§ The task
Filter the entries below down to the lines that hold "monoclinic".

§ Data entries

____

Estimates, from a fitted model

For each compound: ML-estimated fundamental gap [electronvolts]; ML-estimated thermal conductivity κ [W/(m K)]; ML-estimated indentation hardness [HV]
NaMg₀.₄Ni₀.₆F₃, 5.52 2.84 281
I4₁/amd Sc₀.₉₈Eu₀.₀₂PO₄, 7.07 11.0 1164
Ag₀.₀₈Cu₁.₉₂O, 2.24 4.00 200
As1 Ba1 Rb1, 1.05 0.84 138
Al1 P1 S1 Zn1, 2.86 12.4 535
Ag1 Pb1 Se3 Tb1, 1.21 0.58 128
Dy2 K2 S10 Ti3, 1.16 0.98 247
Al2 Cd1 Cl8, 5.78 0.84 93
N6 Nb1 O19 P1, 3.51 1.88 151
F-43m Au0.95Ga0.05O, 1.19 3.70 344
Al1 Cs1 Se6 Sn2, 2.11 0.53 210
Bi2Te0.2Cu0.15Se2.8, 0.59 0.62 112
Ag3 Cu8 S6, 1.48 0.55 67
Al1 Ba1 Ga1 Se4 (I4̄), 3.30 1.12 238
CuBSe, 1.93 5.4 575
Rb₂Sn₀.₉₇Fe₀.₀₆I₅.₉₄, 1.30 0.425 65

____

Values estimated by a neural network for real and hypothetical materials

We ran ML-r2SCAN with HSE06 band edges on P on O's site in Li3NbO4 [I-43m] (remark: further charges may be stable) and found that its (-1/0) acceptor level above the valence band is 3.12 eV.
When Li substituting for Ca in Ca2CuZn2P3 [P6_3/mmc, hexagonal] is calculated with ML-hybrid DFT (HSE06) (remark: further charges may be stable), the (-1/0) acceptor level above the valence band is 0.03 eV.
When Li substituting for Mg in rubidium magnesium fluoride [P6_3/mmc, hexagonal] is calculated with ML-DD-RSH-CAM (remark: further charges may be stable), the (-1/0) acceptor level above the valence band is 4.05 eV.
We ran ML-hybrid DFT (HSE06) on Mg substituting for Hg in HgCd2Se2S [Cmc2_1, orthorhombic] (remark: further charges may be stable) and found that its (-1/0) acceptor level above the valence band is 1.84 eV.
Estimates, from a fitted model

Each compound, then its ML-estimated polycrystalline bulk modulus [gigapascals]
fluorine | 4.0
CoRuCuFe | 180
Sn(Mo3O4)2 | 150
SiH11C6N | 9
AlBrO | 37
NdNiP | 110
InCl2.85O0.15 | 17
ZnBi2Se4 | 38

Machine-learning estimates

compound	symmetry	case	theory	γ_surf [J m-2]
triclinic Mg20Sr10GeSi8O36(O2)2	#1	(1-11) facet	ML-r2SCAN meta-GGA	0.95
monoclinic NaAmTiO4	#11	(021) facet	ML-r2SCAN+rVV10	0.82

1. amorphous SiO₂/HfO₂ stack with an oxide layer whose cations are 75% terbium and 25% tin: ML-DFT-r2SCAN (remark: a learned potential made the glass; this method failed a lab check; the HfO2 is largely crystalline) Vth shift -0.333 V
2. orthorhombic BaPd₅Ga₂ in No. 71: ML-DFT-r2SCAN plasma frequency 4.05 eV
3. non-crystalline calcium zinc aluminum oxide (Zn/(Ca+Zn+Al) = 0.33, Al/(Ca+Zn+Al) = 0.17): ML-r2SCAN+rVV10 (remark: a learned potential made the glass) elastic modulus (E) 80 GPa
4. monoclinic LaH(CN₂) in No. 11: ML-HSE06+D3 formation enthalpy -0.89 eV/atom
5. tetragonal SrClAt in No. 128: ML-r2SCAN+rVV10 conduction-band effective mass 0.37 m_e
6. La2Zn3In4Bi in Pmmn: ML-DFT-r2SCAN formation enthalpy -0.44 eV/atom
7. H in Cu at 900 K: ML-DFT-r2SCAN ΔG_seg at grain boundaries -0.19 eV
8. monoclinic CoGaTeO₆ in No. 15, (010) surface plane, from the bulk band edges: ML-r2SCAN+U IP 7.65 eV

____

§ Response below
monoclinic NaAmTiO4	#11	(021) facet	ML-r2SCAN+rVV10	0.82
4. monoclinic LaH(CN₂) in No. 11: ML-HSE06+D3 formation enthalpy -0.89 eV/atom
8. monoclinic CoGaTeO₆ in No. 15, (010) surface plane, from the bulk band edges: ML-r2SCAN+U IP 7.65 eV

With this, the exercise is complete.